** Assigned task **
Start at the line below containing "Calculations on SrCu(WO₃)₂" and stop at the line containing "Calculations on CuInAl₄S₈". Repeat every line of that stretch exactly, and nothing outside it.

*** Opening Given data ***

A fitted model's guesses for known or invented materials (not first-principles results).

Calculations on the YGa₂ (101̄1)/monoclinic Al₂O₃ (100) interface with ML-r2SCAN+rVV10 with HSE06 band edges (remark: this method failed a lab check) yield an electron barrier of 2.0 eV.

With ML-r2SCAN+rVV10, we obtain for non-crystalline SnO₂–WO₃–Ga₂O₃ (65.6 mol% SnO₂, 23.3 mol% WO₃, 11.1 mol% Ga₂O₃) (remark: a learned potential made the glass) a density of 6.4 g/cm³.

*** Closing Given data ***
*** Opening Given data ***

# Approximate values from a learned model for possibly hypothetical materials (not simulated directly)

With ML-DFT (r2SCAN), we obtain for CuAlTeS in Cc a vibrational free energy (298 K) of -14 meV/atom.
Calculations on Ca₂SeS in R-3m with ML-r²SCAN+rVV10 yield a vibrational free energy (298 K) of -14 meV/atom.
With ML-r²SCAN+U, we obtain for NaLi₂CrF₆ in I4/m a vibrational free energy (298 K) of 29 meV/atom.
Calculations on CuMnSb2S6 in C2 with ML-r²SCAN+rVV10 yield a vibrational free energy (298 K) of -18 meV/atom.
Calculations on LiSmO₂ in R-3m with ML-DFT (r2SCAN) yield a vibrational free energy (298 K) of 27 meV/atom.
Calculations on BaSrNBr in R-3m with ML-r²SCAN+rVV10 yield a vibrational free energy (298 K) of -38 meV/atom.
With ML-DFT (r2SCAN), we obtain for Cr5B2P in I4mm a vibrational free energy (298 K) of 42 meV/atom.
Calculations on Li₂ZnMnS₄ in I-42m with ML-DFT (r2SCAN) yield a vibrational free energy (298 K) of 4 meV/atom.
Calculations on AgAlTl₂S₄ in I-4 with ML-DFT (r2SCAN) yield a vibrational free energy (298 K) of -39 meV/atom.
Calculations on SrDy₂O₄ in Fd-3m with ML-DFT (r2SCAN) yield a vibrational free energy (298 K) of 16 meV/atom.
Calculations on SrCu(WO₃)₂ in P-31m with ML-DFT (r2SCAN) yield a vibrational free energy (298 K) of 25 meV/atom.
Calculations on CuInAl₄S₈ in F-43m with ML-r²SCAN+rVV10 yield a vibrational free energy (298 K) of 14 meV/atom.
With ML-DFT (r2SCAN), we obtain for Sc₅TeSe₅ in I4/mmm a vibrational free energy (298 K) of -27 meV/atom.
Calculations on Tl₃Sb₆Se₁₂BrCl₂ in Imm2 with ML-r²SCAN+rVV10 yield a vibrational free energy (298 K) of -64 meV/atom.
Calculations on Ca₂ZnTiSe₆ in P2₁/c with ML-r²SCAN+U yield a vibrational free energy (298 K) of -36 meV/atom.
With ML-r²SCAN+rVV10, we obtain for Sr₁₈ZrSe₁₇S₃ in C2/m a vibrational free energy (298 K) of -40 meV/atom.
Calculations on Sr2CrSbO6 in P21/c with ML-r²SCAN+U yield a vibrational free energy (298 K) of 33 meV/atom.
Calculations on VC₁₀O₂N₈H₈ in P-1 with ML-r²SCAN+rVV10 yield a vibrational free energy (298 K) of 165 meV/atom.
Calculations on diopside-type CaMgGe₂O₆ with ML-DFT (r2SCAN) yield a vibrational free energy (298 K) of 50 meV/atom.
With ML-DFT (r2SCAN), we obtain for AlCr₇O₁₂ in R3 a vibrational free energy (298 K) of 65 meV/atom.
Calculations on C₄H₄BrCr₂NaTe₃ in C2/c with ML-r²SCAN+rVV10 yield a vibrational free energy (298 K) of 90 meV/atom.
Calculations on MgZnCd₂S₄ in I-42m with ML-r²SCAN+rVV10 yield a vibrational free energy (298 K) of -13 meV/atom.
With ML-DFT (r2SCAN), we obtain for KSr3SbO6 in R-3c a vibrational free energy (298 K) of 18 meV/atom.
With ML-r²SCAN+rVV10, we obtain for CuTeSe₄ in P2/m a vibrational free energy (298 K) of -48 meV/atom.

*** Closing Given data ***

** Result of this exercise **
Calculations on SrCu(WO₃)₂ in P-31m with ML-DFT (r2SCAN) yield a vibrational free energy (298 K) of 25 meV/atom.
Calculations on CuInAl₄S₈ in F-43m with ML-r²SCAN+rVV10 yield a vibrational free energy (298 K) of 14 meV/atom.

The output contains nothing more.